* _TASK DESCRIPTION_
Transcribe the records word for word, beginning with the first line and ending with the line that contains "is 0.08 eV."; include nothing else.

* _RECORDS PROVIDED_
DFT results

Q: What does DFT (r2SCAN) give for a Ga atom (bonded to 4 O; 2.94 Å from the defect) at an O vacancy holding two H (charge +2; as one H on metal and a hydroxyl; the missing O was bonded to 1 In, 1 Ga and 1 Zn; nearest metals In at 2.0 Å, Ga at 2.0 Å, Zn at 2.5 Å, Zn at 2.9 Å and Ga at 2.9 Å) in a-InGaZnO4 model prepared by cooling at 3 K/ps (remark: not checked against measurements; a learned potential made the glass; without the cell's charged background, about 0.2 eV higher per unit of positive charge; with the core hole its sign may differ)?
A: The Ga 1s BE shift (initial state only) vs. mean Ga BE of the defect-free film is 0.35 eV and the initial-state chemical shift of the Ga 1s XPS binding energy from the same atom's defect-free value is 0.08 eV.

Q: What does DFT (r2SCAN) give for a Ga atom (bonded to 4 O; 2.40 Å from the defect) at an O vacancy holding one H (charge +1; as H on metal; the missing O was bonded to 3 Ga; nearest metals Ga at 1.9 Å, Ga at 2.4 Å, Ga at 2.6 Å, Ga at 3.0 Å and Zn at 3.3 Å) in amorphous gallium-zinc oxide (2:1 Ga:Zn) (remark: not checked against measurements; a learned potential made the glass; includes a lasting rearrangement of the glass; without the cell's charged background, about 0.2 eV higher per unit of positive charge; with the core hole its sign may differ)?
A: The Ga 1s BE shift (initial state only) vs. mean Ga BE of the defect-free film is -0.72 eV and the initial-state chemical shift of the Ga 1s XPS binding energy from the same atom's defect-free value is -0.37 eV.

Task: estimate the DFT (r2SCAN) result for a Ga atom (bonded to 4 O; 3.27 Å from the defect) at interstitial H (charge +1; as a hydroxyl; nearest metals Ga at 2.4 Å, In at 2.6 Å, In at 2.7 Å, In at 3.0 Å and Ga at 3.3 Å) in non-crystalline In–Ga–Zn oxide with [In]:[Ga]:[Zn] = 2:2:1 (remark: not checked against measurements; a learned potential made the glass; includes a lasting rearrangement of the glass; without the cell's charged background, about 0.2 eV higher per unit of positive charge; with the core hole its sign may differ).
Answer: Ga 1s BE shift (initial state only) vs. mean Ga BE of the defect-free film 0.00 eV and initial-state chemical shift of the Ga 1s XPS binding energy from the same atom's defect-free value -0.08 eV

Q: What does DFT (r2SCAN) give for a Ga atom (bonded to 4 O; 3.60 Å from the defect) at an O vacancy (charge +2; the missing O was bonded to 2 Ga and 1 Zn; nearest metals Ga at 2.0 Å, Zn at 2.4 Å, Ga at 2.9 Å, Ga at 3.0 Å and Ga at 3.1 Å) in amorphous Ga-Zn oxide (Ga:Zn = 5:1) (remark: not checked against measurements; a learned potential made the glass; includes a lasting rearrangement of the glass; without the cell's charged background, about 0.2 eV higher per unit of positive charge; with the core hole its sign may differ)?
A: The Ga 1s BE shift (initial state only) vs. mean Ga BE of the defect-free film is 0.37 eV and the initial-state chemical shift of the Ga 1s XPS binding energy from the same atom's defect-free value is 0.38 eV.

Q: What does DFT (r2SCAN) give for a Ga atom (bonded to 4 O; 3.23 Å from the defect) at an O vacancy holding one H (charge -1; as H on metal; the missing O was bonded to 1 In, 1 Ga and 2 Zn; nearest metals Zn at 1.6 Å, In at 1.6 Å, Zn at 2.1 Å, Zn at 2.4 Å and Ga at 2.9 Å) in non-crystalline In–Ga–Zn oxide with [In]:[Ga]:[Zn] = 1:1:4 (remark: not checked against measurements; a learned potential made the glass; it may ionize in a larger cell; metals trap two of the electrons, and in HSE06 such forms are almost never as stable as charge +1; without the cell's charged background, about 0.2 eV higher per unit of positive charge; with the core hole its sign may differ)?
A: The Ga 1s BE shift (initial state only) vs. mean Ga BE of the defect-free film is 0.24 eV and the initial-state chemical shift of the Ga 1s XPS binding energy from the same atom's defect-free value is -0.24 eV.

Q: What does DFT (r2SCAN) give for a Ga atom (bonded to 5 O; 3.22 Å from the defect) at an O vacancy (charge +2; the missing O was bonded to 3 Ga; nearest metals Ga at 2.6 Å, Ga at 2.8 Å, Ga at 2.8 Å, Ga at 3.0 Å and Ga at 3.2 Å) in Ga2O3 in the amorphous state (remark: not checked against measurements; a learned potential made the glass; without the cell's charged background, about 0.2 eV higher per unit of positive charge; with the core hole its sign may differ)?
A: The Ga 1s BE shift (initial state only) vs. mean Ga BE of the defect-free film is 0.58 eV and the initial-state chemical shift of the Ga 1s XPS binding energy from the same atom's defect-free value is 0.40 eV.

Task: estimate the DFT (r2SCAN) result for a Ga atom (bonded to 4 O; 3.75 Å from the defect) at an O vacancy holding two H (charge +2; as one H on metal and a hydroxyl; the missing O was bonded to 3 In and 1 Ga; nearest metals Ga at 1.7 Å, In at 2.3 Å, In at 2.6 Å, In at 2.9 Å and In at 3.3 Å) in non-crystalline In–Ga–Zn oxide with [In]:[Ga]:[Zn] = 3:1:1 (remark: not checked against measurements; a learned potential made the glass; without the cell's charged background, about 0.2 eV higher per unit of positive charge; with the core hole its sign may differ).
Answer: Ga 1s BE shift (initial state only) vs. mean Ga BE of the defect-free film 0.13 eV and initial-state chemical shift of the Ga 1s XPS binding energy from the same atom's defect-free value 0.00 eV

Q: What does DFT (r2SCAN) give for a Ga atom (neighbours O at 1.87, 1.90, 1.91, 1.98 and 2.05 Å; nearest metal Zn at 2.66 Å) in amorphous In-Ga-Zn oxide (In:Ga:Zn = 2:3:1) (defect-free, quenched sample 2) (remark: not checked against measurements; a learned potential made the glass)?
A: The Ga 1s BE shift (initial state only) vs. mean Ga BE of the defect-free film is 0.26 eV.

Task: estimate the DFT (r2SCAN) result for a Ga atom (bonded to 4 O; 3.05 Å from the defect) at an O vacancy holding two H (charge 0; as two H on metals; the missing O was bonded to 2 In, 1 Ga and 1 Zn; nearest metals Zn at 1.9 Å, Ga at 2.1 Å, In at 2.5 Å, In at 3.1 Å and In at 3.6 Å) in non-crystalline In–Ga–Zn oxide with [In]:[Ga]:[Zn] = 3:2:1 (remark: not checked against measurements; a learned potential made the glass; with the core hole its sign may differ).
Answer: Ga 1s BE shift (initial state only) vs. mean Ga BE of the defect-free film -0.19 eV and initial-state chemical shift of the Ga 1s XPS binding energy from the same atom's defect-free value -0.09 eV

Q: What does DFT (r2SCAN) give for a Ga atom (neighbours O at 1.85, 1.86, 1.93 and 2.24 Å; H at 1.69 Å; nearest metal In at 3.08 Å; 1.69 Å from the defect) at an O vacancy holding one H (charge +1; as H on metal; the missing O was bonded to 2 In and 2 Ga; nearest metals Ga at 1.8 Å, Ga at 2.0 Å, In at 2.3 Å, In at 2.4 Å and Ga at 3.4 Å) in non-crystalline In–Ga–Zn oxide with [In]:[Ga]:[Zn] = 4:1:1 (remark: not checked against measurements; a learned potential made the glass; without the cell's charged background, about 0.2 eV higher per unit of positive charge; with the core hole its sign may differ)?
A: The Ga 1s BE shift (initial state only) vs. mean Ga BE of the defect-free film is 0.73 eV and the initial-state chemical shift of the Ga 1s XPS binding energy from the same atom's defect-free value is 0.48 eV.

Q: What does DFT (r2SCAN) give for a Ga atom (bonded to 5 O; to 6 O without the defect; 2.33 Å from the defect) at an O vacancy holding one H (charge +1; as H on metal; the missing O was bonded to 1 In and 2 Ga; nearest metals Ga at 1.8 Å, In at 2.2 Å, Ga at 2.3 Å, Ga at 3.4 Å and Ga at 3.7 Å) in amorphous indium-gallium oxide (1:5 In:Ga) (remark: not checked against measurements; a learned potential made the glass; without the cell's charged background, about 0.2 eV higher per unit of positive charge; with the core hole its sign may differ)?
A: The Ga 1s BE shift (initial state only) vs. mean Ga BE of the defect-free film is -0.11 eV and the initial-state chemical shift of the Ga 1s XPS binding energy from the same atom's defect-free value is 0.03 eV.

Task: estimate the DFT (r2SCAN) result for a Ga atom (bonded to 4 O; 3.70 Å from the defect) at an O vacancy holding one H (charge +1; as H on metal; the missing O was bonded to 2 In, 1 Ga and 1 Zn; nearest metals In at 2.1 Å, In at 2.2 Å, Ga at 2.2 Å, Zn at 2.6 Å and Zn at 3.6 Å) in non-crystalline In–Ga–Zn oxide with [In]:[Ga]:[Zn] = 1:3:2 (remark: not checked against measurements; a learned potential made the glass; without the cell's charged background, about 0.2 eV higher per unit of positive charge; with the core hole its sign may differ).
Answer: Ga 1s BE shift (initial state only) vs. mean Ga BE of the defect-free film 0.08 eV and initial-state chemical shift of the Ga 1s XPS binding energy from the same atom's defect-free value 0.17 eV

* _EXPECTED OUTPUT_
DFT results

Q: What does DFT (r2SCAN) give for a Ga atom (bonded to 4 O; 2.94 Å from the defect) at an O vacancy holding two H (charge +2; as one H on metal and a hydroxyl; the missing O was bonded to 1 In, 1 Ga and 1 Zn; nearest metals In at 2.0 Å, Ga at 2.0 Å, Zn at 2.5 Å, Zn at 2.9 Å and Ga at 2.9 Å) in a-InGaZnO4 model prepared by cooling at 3 K/ps (remark: not checked against measurements; a learned potential made the glass; without the cell's charged background, about 0.2 eV higher per unit of positive charge; with the core hole its sign may differ)?
A: The Ga 1s BE shift (initial state only) vs. mean Ga BE of the defect-free film is 0.35 eV and the initial-state chemical shift of the Ga 1s XPS binding energy from the same atom's defect-free value is 0.08 eV.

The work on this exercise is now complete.